Below is a listing. Quote from it, exactly, the lines from the one containing "Values estimated by" down to the one containing "ML-r2SCAN predicts that Co2CaSiGe", both ends included, and nothing else.
■ ■ ■
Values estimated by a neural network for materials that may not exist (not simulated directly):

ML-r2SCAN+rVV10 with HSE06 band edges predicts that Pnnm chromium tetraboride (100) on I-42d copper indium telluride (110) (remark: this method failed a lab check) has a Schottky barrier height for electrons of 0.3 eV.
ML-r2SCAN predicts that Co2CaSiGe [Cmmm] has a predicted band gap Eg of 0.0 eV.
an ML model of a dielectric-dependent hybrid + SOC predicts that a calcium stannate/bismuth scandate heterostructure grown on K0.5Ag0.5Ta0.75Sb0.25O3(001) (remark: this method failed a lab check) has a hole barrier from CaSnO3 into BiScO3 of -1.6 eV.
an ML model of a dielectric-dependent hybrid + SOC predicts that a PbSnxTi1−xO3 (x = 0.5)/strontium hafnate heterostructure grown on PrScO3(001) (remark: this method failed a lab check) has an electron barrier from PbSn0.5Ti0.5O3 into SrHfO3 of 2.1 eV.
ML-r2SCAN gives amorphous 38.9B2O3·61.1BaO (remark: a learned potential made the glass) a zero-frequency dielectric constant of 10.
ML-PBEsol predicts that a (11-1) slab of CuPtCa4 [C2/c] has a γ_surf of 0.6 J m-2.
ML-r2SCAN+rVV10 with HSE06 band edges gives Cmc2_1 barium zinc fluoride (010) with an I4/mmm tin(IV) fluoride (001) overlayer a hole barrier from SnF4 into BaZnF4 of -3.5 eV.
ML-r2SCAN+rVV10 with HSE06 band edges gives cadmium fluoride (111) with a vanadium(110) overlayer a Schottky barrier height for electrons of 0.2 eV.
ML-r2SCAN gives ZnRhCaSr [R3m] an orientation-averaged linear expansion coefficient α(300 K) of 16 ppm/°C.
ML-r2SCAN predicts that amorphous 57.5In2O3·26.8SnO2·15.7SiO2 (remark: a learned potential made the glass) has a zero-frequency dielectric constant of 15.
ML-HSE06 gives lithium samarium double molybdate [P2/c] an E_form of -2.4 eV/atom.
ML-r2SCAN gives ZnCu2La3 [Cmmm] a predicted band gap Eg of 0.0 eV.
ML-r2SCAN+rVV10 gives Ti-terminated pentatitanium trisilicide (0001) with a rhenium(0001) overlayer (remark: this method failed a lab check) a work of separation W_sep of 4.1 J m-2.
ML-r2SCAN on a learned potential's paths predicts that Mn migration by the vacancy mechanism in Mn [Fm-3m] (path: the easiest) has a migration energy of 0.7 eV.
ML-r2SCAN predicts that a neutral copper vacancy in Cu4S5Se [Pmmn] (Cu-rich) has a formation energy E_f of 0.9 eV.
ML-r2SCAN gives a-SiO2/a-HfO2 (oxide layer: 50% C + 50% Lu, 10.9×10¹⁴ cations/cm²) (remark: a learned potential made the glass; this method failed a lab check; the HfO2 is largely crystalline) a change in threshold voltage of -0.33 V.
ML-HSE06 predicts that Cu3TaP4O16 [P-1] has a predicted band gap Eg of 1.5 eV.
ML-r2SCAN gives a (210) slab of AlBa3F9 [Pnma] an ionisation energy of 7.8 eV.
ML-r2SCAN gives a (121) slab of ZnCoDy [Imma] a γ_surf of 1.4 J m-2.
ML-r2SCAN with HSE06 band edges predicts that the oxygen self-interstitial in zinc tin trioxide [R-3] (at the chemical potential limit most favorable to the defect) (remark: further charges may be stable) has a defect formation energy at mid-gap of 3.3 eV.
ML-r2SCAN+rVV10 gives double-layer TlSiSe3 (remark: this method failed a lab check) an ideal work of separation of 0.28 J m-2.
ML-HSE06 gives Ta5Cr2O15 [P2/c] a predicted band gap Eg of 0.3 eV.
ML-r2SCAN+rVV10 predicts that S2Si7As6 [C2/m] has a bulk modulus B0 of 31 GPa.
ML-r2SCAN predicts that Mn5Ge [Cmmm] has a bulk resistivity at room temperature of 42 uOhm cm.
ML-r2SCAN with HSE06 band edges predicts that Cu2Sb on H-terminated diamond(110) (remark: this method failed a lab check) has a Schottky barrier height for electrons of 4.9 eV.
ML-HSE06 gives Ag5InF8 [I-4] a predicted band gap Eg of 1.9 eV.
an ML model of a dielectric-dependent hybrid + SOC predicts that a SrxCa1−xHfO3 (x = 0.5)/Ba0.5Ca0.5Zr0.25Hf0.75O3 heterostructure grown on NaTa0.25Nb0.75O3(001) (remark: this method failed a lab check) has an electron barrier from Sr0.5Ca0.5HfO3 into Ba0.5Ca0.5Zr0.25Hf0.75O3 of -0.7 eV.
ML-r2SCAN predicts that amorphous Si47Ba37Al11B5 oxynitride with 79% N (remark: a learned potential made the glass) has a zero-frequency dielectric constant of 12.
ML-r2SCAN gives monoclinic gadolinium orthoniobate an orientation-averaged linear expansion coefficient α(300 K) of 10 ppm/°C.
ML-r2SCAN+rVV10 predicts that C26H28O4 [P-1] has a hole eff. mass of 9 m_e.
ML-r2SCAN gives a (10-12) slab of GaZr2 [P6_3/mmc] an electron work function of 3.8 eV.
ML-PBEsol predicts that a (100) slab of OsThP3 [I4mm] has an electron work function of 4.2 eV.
■ ■ ■
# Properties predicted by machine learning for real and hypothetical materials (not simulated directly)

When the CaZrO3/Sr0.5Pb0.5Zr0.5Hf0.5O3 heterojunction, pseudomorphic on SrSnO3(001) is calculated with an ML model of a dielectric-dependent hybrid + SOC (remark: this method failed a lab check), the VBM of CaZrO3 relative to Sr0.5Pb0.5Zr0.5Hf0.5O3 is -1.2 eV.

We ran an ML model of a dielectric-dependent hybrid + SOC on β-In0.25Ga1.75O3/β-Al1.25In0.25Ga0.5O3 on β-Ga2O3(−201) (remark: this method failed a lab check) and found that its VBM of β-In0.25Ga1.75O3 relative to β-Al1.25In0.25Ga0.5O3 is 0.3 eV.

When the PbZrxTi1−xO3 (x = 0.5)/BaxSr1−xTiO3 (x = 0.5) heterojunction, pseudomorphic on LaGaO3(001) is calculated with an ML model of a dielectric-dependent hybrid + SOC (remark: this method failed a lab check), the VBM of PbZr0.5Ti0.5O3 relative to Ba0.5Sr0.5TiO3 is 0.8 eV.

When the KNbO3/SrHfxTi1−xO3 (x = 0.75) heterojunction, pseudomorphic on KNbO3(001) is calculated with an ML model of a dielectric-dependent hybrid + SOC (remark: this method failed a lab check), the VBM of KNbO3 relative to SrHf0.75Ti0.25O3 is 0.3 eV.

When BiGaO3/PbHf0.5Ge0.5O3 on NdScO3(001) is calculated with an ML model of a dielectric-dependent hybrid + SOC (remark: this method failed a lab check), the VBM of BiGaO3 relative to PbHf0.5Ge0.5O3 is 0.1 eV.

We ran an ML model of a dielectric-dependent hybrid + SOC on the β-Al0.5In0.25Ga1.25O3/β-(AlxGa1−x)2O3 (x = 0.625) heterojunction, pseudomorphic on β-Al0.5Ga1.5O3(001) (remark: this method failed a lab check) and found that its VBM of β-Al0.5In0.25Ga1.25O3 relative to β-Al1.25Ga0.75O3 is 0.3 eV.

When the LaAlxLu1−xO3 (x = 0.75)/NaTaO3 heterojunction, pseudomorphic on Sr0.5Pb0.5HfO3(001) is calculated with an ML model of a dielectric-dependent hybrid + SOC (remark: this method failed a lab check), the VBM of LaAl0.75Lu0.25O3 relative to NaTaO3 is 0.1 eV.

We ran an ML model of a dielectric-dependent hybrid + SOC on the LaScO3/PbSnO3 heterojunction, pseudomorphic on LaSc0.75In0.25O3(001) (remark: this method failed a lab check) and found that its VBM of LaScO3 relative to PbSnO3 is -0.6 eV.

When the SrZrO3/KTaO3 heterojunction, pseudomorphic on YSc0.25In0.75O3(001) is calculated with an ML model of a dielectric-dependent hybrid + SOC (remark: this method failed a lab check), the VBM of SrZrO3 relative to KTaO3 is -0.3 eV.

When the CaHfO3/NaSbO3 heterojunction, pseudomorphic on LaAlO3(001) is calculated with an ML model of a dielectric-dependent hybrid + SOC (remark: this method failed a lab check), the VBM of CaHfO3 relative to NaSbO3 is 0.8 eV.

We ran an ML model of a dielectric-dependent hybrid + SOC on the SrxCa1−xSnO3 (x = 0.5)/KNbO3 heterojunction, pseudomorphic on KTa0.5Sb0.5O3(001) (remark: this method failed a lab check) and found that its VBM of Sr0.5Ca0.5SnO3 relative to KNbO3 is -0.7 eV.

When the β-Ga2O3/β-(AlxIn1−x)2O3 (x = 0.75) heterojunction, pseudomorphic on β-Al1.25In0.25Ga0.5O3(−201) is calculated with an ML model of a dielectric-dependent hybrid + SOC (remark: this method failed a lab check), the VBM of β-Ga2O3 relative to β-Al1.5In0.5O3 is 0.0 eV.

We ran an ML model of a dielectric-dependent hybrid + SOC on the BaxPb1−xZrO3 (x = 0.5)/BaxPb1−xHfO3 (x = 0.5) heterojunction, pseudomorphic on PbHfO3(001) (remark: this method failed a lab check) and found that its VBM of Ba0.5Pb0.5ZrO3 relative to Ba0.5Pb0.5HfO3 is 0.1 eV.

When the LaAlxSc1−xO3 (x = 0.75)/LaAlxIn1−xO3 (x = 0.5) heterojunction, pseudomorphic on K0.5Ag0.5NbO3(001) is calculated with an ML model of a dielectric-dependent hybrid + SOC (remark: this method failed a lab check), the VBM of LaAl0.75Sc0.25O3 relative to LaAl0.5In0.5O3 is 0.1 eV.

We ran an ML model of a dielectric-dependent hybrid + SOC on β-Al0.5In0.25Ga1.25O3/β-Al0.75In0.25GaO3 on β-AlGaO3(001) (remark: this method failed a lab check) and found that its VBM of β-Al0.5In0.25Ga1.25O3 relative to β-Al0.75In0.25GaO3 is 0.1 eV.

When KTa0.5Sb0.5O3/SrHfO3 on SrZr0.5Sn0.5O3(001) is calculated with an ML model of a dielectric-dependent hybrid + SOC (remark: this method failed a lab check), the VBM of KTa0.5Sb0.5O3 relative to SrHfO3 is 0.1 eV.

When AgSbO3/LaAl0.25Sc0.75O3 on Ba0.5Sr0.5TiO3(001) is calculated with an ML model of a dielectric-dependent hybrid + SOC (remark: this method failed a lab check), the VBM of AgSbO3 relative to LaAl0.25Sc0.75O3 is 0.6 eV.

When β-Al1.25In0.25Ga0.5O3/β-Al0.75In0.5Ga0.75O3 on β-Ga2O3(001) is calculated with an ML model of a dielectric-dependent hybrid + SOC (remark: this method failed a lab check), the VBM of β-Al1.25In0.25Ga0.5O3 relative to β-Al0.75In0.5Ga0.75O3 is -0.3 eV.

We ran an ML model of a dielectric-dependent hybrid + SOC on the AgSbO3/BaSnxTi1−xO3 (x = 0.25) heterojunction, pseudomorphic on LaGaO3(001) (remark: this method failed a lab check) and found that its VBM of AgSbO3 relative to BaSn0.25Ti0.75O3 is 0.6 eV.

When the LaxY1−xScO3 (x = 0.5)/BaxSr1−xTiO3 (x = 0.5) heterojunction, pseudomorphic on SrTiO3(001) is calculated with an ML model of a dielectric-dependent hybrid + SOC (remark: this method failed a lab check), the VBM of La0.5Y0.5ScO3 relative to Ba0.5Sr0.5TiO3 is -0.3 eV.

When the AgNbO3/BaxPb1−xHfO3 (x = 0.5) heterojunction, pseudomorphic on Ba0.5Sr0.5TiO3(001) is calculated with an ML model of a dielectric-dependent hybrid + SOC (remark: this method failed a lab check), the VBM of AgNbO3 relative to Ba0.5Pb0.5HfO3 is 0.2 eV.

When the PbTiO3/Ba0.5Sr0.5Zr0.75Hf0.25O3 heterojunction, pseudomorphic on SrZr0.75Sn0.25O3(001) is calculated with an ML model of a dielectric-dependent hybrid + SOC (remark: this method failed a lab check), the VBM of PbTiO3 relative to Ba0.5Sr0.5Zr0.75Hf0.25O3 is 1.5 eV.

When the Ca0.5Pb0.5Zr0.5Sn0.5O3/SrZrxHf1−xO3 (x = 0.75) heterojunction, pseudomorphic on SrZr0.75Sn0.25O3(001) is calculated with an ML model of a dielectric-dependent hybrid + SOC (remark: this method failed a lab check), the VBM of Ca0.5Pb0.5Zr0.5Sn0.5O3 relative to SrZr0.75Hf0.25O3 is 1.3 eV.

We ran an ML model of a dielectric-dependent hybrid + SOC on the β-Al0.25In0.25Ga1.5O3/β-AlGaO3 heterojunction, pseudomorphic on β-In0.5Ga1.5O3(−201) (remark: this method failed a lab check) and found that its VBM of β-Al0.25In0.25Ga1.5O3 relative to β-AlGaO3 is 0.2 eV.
■ ■ ■
-- Answer to this exercise --
Values estimated by a neural network for materials that may not exist (not simulated directly):

ML-r2SCAN+rVV10 with HSE06 band edges predicts that Pnnm chromium tetraboride (100) on I-42d copper indium telluride (110) (remark: this method failed a lab check) has a Schottky barrier height for electrons of 0.3 eV.
ML-r2SCAN predicts that Co2CaSiGe [Cmmm] has a predicted band gap Eg of 0.0 eV.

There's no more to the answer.